Problem to work on: Up through the line that contains "the gas-phase dissociation ZrClBr3⁻", retype the entries exactly, beginning at the very first line.
_____
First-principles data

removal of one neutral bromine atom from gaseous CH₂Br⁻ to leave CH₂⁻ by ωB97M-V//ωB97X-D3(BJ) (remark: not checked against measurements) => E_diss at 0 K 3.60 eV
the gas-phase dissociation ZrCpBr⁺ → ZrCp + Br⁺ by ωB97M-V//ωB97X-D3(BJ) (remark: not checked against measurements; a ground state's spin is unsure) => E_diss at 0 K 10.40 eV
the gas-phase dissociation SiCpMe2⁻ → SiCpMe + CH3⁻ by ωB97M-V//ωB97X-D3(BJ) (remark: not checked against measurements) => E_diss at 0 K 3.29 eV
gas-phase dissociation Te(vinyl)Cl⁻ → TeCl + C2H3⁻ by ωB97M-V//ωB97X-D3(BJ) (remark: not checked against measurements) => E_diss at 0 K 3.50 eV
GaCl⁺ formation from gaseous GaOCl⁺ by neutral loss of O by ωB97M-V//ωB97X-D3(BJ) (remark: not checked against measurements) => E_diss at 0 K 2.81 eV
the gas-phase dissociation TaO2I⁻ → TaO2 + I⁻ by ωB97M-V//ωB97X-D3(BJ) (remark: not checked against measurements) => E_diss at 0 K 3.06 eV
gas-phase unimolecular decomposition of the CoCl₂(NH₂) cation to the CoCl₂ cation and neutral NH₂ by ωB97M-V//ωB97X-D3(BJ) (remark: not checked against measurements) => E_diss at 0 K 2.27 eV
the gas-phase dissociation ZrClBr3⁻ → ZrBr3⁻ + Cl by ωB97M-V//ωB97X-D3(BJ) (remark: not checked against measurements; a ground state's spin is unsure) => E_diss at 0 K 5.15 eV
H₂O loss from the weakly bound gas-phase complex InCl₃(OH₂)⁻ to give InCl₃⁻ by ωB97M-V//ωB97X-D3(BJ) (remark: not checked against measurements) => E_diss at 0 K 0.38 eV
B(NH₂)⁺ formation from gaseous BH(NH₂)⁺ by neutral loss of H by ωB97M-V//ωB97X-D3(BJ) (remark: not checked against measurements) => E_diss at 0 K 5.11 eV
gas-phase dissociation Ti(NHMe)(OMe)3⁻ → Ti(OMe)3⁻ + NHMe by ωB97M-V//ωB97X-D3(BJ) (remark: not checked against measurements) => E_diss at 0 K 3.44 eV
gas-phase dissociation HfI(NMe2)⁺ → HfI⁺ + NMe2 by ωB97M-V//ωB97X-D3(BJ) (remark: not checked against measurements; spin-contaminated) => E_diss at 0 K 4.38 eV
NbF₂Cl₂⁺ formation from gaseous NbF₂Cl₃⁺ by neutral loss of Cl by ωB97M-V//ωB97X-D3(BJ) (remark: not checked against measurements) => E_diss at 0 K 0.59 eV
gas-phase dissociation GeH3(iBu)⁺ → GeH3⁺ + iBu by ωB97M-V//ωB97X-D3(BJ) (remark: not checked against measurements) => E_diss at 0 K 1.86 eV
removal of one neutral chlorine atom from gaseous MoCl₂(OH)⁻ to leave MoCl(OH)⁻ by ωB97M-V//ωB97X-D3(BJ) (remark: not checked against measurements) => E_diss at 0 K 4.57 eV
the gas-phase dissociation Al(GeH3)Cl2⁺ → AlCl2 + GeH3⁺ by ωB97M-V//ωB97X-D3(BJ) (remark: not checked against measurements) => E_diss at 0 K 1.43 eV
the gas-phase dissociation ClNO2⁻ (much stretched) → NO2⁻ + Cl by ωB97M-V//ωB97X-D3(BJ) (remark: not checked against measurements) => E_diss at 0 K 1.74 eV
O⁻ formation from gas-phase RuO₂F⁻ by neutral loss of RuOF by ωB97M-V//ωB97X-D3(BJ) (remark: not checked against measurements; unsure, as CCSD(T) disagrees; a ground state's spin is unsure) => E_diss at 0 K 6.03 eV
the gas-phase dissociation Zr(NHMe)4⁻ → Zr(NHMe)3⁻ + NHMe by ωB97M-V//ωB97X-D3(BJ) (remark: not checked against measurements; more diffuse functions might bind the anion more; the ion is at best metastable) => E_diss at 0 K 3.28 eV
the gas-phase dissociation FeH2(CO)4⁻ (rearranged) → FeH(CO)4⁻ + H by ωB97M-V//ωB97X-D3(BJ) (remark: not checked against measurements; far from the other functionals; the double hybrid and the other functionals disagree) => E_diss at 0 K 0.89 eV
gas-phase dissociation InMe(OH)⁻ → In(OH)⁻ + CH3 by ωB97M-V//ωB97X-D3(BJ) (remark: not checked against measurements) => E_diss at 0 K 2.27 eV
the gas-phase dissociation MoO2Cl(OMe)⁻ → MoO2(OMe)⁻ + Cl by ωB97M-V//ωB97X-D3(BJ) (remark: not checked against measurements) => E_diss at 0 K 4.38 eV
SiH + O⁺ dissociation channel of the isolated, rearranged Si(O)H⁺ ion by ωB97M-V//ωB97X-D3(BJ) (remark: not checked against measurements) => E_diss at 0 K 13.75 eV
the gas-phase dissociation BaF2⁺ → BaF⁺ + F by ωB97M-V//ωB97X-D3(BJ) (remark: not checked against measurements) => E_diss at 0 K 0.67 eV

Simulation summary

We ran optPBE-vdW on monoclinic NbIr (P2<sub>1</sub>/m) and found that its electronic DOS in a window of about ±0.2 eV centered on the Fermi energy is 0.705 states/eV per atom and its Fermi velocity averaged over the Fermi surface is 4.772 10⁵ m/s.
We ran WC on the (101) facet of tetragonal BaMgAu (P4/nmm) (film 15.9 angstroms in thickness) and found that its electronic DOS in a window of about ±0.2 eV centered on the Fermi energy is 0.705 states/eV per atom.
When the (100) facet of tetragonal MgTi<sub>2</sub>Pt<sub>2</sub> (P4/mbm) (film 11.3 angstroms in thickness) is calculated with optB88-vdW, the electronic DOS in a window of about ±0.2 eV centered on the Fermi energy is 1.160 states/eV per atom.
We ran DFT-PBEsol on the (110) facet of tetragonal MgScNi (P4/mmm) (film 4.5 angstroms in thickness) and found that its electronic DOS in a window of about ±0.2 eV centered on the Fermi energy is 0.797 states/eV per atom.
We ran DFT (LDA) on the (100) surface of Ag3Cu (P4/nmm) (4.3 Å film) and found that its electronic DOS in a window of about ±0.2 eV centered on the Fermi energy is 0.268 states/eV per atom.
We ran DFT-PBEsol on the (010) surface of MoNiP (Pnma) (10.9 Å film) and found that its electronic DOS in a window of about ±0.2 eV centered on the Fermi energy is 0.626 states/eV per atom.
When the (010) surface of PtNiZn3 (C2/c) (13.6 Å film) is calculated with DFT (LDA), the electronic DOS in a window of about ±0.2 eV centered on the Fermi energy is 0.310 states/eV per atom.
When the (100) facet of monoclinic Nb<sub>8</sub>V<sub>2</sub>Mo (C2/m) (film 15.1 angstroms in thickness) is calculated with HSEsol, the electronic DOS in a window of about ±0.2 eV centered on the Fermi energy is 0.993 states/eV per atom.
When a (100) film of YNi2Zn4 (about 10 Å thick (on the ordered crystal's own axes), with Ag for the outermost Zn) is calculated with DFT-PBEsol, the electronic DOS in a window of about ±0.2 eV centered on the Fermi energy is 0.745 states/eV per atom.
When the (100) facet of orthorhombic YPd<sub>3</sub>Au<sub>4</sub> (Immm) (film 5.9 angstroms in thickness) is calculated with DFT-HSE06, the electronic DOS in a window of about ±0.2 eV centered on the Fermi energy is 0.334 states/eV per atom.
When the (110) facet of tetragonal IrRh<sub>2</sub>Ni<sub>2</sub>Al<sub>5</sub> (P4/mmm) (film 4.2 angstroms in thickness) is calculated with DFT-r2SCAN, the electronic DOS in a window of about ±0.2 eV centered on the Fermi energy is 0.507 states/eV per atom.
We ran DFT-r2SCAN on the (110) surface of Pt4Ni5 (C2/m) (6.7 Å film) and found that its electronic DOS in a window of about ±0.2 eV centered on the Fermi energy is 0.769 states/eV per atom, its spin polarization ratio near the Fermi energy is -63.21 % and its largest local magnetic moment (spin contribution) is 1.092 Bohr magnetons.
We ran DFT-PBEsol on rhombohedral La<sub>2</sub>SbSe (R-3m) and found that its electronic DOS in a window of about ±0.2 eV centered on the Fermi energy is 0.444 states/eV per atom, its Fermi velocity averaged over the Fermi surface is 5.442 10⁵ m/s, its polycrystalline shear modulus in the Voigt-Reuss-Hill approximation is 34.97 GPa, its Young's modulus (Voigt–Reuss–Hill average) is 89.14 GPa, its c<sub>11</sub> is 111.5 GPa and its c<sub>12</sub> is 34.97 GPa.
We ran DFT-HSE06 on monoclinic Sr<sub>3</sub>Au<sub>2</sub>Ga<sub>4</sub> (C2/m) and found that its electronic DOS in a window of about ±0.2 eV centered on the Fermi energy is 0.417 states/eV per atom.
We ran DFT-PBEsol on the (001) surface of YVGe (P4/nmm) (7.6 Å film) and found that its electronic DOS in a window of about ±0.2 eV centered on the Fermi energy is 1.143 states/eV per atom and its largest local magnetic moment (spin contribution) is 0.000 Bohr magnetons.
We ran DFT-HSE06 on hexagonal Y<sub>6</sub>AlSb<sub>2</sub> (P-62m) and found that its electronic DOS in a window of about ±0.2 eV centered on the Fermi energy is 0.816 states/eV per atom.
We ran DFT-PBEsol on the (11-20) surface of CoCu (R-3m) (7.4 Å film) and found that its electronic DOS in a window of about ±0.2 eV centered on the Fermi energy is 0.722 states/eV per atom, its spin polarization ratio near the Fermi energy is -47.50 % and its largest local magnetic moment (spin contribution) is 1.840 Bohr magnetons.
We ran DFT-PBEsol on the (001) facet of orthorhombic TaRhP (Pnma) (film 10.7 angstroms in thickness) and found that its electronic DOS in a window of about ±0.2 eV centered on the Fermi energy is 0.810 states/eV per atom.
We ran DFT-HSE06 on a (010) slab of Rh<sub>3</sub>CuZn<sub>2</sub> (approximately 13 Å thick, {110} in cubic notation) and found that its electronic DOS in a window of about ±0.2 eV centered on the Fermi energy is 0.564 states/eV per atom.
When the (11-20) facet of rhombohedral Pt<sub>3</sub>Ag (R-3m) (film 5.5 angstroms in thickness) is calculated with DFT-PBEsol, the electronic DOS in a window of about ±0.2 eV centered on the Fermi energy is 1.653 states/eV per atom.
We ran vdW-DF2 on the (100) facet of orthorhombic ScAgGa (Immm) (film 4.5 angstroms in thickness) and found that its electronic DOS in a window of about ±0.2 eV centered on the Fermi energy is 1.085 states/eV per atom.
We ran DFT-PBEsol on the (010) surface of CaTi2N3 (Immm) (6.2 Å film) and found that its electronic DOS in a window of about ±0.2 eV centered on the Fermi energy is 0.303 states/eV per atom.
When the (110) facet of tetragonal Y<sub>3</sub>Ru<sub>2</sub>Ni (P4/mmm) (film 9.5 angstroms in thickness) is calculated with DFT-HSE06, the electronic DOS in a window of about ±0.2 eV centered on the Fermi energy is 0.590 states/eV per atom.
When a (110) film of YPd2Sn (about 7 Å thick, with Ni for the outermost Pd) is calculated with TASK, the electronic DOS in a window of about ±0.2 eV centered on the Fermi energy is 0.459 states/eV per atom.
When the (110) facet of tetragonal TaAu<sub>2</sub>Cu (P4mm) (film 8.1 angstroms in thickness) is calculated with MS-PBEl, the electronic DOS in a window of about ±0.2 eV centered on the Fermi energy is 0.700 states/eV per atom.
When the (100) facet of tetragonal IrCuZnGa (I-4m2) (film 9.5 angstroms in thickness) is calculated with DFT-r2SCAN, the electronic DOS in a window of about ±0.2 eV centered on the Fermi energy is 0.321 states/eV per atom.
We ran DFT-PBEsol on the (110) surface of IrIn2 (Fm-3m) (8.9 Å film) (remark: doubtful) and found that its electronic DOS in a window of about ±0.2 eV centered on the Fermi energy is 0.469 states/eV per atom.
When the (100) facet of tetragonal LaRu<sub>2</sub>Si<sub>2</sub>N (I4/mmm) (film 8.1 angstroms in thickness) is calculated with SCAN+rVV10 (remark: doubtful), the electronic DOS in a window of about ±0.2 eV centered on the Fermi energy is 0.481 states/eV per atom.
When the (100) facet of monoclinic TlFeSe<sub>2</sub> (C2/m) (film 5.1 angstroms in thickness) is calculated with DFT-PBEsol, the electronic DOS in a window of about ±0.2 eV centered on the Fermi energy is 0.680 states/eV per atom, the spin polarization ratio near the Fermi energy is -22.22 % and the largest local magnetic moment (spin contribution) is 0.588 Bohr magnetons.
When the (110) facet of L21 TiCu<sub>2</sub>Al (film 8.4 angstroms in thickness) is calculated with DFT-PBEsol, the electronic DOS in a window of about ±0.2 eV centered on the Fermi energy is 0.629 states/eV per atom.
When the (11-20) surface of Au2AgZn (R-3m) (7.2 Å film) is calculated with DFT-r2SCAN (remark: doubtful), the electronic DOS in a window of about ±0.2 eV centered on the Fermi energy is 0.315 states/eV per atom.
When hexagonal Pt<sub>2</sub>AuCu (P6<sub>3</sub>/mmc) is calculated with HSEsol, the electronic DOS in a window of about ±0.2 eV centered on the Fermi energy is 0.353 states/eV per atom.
_____
Your solution:
First-principles data

removal of one neutral bromine atom from gaseous CH₂Br⁻ to leave CH₂⁻ by ωB97M-V//ωB97X-D3(BJ) (remark: not checked against measurements) => E_diss at 0 K 3.60 eV
the gas-phase dissociation ZrCpBr⁺ → ZrCp + Br⁺ by ωB97M-V//ωB97X-D3(BJ) (remark: not checked against measurements; a ground state's spin is unsure) => E_diss at 0 K 10.40 eV
the gas-phase dissociation SiCpMe2⁻ → SiCpMe + CH3⁻ by ωB97M-V//ωB97X-D3(BJ) (remark: not checked against measurements) => E_diss at 0 K 3.29 eV
gas-phase dissociation Te(vinyl)Cl⁻ → TeCl + C2H3⁻ by ωB97M-V//ωB97X-D3(BJ) (remark: not checked against measurements) => E_diss at 0 K 3.50 eV
GaCl⁺ formation from gaseous GaOCl⁺ by neutral loss of O by ωB97M-V//ωB97X-D3(BJ) (remark: not checked against measurements) => E_diss at 0 K 2.81 eV
the gas-phase dissociation TaO2I⁻ → TaO2 + I⁻ by ωB97M-V//ωB97X-D3(BJ) (remark: not checked against measurements) => E_diss at 0 K 3.06 eV
gas-phase unimolecular decomposition of the CoCl₂(NH₂) cation to the CoCl₂ cation and neutral NH₂ by ωB97M-V//ωB97X-D3(BJ) (remark: not checked against measurements) => E_diss at 0 K 2.27 eV
the gas-phase dissociation ZrClBr3⁻ → ZrBr3⁻ + Cl by ωB97M-V//ωB97X-D3(BJ) (remark: not checked against measurements; a ground state's spin is unsure) => E_diss at 0 K 5.15 eV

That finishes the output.